TASK DESCRIPTION:
The lines to copy are those holding the string "Symmetry" in the entries below.

SOURCE DATA:
::::::::

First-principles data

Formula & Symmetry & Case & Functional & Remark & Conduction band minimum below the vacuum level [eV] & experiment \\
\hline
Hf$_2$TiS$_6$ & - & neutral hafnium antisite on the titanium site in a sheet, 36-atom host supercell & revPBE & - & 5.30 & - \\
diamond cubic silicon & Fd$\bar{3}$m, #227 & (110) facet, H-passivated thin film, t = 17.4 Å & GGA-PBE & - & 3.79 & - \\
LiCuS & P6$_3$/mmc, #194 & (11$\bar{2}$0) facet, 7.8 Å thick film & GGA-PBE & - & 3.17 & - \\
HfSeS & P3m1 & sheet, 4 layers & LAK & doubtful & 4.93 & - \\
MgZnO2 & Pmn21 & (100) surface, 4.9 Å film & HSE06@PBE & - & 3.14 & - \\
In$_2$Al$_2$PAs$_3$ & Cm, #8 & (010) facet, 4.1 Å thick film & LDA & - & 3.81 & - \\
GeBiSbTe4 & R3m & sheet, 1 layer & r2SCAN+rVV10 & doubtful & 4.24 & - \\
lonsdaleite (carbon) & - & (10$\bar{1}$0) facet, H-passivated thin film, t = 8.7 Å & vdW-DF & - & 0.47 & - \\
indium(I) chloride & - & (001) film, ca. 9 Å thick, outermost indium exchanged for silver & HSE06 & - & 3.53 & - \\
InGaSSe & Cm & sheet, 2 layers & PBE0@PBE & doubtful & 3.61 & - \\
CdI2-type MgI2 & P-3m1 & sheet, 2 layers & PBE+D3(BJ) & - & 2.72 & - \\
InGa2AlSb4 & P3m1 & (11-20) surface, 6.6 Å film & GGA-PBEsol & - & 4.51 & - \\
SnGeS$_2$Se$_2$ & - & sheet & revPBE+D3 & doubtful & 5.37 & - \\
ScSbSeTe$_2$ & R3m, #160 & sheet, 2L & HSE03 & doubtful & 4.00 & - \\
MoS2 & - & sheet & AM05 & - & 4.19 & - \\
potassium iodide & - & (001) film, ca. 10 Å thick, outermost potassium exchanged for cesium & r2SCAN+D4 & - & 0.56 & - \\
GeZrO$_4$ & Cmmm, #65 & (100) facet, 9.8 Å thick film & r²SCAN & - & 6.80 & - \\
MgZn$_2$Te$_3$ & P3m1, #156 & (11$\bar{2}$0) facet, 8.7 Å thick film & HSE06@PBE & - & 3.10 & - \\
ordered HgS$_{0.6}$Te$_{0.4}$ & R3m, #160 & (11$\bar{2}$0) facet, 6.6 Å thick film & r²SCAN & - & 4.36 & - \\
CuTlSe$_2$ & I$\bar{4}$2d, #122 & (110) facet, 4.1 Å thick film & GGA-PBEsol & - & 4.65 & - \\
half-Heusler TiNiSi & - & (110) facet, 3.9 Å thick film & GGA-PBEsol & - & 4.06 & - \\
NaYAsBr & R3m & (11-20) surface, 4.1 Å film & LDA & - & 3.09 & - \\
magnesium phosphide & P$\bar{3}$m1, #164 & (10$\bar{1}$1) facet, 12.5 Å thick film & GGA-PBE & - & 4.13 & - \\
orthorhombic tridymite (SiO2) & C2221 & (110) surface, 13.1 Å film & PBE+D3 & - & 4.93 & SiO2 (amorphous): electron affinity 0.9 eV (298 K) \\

::::::::

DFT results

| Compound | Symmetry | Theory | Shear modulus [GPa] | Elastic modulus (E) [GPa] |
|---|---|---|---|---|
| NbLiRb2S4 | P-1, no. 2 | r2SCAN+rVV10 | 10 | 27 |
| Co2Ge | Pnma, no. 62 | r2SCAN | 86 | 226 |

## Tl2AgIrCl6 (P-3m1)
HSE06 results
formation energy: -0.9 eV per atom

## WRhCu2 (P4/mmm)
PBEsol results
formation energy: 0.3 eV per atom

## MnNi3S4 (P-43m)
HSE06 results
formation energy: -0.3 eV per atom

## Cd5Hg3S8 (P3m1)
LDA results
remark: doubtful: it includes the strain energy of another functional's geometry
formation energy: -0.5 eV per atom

::::::::

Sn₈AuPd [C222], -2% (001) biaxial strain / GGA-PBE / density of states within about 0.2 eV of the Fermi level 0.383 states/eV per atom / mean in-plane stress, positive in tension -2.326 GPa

::::::::

SOLUTION TO THIS PROBLEM:
Formula & Symmetry & Case & Functional & Remark & Conduction band minimum below the vacuum level [eV] & experiment \\
| Compound | Symmetry | Theory | Shear modulus [GPa] | Elastic modulus (E) [GPa] |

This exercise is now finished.